• [YOUR OBJECTIVE]: When you reach the line that contains "of 18 kJ/mol." in the data below, start reproducing lines exactly, and stop after the line that contains "Calculations on O".

• [THE RECORDS]:
════════════════
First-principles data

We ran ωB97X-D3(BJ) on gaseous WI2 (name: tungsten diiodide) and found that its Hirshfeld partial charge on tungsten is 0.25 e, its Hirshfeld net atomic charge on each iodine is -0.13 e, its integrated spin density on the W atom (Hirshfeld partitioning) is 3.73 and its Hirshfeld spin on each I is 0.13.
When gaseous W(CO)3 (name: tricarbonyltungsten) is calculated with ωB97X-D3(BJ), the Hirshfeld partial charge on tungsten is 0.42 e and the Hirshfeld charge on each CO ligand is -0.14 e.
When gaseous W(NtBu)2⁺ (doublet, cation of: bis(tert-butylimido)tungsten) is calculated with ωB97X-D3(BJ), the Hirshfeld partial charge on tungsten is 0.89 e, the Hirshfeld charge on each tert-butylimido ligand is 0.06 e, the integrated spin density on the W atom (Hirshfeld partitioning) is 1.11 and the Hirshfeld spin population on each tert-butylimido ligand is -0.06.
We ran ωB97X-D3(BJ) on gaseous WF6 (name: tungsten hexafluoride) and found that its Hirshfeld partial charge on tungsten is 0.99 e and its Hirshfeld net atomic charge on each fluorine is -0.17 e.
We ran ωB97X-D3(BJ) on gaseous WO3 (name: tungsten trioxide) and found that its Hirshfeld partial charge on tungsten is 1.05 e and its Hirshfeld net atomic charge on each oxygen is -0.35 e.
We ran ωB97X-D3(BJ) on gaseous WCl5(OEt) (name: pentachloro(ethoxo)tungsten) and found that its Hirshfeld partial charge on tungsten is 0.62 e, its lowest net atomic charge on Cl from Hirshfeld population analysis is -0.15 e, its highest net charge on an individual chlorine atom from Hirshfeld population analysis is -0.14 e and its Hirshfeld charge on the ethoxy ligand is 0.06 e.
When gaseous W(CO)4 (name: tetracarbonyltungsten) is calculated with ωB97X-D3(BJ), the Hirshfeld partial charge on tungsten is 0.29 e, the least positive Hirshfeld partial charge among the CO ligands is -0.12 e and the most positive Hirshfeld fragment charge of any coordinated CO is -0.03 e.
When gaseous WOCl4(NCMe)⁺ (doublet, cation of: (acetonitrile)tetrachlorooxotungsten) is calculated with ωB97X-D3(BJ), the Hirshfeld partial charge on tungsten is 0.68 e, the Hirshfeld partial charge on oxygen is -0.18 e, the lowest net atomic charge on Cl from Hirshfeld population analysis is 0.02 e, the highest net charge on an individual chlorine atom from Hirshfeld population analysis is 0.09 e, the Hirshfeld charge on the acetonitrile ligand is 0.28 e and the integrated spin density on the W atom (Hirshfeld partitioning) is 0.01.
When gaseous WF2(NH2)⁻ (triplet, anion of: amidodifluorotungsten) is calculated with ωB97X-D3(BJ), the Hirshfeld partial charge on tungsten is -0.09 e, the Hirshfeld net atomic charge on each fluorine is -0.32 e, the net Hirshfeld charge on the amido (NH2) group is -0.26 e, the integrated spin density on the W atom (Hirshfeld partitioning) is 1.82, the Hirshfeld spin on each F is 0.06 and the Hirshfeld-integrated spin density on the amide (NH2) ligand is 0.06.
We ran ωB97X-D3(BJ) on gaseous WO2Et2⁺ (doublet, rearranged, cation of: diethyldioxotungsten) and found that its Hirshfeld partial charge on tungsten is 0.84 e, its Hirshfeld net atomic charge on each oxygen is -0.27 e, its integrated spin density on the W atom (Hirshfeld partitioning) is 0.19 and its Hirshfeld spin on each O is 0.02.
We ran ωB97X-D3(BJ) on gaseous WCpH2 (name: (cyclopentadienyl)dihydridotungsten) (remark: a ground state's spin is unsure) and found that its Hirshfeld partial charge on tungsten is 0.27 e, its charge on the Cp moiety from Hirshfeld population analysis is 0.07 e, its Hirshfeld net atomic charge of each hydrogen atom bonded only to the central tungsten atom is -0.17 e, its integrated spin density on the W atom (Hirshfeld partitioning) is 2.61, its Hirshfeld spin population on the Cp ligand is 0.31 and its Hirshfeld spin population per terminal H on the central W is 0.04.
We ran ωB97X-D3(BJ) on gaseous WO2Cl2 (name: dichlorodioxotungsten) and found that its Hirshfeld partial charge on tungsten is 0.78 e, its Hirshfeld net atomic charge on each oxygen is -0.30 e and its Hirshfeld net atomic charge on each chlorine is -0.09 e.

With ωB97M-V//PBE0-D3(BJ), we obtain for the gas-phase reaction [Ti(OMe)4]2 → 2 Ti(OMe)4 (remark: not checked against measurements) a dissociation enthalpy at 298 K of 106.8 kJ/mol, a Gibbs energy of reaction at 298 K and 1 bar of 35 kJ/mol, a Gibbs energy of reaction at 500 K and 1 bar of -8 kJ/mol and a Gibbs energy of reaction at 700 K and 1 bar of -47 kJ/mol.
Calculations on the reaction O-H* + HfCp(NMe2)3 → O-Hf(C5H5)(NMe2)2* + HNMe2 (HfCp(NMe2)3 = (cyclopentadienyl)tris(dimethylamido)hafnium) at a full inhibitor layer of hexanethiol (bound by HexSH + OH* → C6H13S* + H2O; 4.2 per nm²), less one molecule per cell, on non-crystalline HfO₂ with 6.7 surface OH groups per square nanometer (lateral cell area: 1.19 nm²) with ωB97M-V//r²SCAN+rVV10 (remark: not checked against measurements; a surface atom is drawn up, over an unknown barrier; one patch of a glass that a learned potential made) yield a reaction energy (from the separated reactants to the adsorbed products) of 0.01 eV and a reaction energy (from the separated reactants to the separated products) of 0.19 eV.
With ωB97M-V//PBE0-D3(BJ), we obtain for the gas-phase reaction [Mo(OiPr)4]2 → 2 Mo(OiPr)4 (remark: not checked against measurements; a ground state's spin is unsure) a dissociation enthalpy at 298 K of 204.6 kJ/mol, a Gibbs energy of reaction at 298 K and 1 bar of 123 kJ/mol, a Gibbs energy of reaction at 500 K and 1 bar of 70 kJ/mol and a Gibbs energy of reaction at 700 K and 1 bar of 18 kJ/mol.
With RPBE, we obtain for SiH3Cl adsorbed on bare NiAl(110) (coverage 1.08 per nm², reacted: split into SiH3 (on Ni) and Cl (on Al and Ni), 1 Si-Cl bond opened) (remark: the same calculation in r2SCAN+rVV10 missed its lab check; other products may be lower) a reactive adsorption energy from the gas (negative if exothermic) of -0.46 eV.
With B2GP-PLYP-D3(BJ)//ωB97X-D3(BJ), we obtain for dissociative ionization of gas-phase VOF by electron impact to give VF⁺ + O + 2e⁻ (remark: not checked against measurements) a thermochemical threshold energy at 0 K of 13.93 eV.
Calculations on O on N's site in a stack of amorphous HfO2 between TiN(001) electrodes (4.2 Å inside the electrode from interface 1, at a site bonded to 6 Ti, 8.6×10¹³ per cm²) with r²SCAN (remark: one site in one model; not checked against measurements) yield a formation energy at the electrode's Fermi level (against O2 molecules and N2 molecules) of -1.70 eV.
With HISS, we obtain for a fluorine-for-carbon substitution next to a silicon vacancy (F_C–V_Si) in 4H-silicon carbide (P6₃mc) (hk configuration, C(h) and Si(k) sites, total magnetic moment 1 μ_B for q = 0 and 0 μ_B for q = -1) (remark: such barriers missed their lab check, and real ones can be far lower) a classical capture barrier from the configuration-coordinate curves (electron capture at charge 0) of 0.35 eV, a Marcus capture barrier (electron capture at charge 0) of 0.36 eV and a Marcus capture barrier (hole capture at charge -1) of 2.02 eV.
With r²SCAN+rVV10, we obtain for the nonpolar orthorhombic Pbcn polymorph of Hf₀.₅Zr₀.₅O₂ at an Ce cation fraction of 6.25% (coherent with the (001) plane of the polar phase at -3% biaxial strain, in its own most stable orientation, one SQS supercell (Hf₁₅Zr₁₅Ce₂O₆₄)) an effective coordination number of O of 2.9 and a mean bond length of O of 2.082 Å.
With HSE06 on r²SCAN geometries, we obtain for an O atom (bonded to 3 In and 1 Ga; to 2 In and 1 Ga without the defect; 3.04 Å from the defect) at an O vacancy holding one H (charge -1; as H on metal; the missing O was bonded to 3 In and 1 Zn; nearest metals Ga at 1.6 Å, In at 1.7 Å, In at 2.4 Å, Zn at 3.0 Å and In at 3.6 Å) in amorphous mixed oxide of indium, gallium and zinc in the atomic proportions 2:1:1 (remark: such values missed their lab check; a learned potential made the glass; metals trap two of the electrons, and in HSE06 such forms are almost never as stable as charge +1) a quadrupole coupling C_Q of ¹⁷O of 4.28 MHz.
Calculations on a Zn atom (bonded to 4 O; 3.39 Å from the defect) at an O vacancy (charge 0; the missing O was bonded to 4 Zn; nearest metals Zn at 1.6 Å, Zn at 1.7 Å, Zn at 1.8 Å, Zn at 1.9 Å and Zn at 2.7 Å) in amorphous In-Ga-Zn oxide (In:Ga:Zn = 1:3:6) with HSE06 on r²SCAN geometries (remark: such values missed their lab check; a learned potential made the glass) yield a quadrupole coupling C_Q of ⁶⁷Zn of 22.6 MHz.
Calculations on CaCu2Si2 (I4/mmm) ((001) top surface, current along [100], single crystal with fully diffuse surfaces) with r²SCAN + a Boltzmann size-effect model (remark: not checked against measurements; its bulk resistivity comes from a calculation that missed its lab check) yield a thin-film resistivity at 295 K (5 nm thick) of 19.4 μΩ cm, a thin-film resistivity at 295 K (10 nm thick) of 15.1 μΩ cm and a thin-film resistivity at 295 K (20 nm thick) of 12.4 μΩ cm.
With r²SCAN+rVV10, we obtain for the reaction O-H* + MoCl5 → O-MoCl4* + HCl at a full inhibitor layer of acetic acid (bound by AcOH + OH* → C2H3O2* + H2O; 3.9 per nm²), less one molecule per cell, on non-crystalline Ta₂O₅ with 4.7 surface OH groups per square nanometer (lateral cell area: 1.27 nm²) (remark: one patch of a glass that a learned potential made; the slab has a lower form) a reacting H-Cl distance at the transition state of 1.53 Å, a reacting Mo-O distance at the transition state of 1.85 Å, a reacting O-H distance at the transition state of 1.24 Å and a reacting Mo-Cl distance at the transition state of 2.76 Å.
════════════════
• [RESULT OF THE EXERCISE]:
With ωB97M-V//PBE0-D3(BJ), we obtain for the gas-phase reaction [Mo(OiPr)4]2 → 2 Mo(OiPr)4 (remark: not checked against measurements; a ground state's spin is unsure) a dissociation enthalpy at 298 K of 204.6 kJ/mol, a Gibbs energy of reaction at 298 K and 1 bar of 123 kJ/mol, a Gibbs energy of reaction at 500 K and 1 bar of 70 kJ/mol and a Gibbs energy of reaction at 700 K and 1 bar of 18 kJ/mol.
With RPBE, we obtain for SiH3Cl adsorbed on bare NiAl(110) (coverage 1.08 per nm², reacted: split into SiH3 (on Ni) and Cl (on Al and Ni), 1 Si-Cl bond opened) (remark: the same calculation in r2SCAN+rVV10 missed its lab check; other products may be lower) a reactive adsorption energy from the gas (negative if exothermic) of -0.46 eV.
With B2GP-PLYP-D3(BJ)//ωB97X-D3(BJ), we obtain for dissociative ionization of gas-phase VOF by electron impact to give VF⁺ + O + 2e⁻ (remark: not checked against measurements) a thermochemical threshold energy at 0 K of 13.93 eV.
Calculations on O on N's site in a stack of amorphous HfO2 between TiN(001) electrodes (4.2 Å inside the electrode from interface 1, at a site bonded to 6 Ti, 8.6×10¹³ per cm²) with r²SCAN (remark: one site in one model; not checked against measurements) yield a formation energy at the electrode's Fermi level (against O2 molecules and N2 molecules) of -1.70 eV.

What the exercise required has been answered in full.